About this exercise: From the data below, copy exactly the lines that lie between the one holding "of 0.257 m0." and the one holding "Calculations on galena", including both, and nothing more.

[Saved data entries]
First-principles data

With r²SCAN, we obtain for ordered Hg$_{0.5}$Zn$_{0.5}$S (Cm) (+3% uniaxial strain parallel to [010]) a harmonic mean of the directional hole effective masses of 0.308 m0, a strain energy per atom of 3.726 meV/atom and a uniaxial stress (+ tensile, − compressive) of 1.762 GPa.
With WC, we obtain for Y2ScAlN4 (R-3m) (remark: doubtful: the gap is so narrow that the bands may be inverted) a harmonic mean of the directional hole effective masses of 0.403 m0.
Calculations on orthorhombic caesium tin bromide (Pnma) with GGA-PBEsol yield a harmonic mean of the directional hole effective masses of 1.098 m0.
Calculations on yttrium scandium aluminum nitride (YSc$_{2}$Al$_{2}$N$_{5}$) (R3m) with r²SCAN yield a harmonic mean of the directional hole effective masses of 0.426 m0.
Calculations on ordered Ga$_{0.5}$Al$_{0.5}$P (P3m1) (uniaxially strained by +1.6% along [0001], zero transverse strain) with BLYP yield a harmonic mean of the directional hole effective masses of 0.257 m0.
With r2SCAN+D3(BJ), we obtain for scandium indium nitride (Sc$_{2}$InN$_{3}$) (P$\bar{3}$m1) (-2% uniaxial strain parallel to [0001]) (remark: doubtful) a harmonic mean of the directional hole effective masses of 0.584 m0.
With PBE+D3(BJ), we obtain for Sc$_{3}$InS$_{3}$Se$_{3}$ (R3m) a harmonic mean of the directional hole effective masses of 0.642 m0.
Calculations on galena (PbS) (Fm-3m) with GGA-PBEsol yield a harmonic mean of the directional hole effective masses of 0.124 m0. Measurements on PbS (Fm-3m) find a hole mass of 0.1 m_e (approximate).
With r²SCAN, we obtain for Na$_{2}$BiSbO$_{6}$ (R3) (under biaxial strain of +0.5% in the (0001) plane) (remark: doubtful) a harmonic mean of the directional hole effective masses of 5.686 m0.
Calculations on natroxalate (NaCO2) (under uniaxial strain of +0.5% in the [010] direction) with GLLB-SC (remark: doubtful: the differences between the cells may be largely numerical noise or rounding) yield a harmonic mean of the directional hole effective masses of 3.024 m0.
With r2SCAN+rVV10, we obtain for Sc$_{4}$GeTe$_{7}$ (P$\bar{3}$m1) a harmonic mean of the directional hole effective masses of 0.403 m0.
With GGA-PBEsol, we obtain for K$_{2}$BiSbTe$_{4}$ (C2/m) (remark: doubtful) a harmonic mean of the directional hole effective masses of 0.802 m0.
With PBEsol+U, we obtain for hafnium tin oxide (HfSn$_{3}$O$_{8}$) (C222) (remark: doubtful) a harmonic mean of the directional hole effective masses of 2.886 m0.
With GGA-PBE, we obtain for calcium lead hafnium oxide (Ca$_{2}$PbHf$_{3}$O$_{9}$) (P4/mmm) a harmonic mean of the directional hole effective masses of 1.681 m0.
Calculations on ordered Si$_{0.625}$Ge$_{0.375}$ (P$\bar{4}$3m) (+2.4% biaxial strain in (111), no Poisson relaxation) with GFN1-xTB (tight binding) (remark: doubtful: the gap is so narrow that the bands may be inverted) yield a harmonic mean of the directional hole effective masses of 0.250 m0.
With GGA-PBE, we obtain for GeTiO$_{3}$ (Amm2) a harmonic mean of the directional hole effective masses of 0.763 m0.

Solution below:
Calculations on ordered Ga$_{0.5}$Al$_{0.5}$P (P3m1) (uniaxially strained by +1.6% along [0001], zero transverse strain) with BLYP yield a harmonic mean of the directional hole effective masses of 0.257 m0.
With r2SCAN+D3(BJ), we obtain for scandium indium nitride (Sc$_{2}$InN$_{3}$) (P$\bar{3}$m1) (-2% uniaxial strain parallel to [0001]) (remark: doubtful) a harmonic mean of the directional hole effective masses of 0.584 m0.
With PBE+D3(BJ), we obtain for Sc$_{3}$InS$_{3}$Se$_{3}$ (R3m) a harmonic mean of the directional hole effective masses of 0.642 m0.
Calculations on galena (PbS) (Fm-3m) with GGA-PBEsol yield a harmonic mean of the directional hole effective masses of 0.124 m0. Measurements on PbS (Fm-3m) find a hole mass of 0.1 m_e (approximate).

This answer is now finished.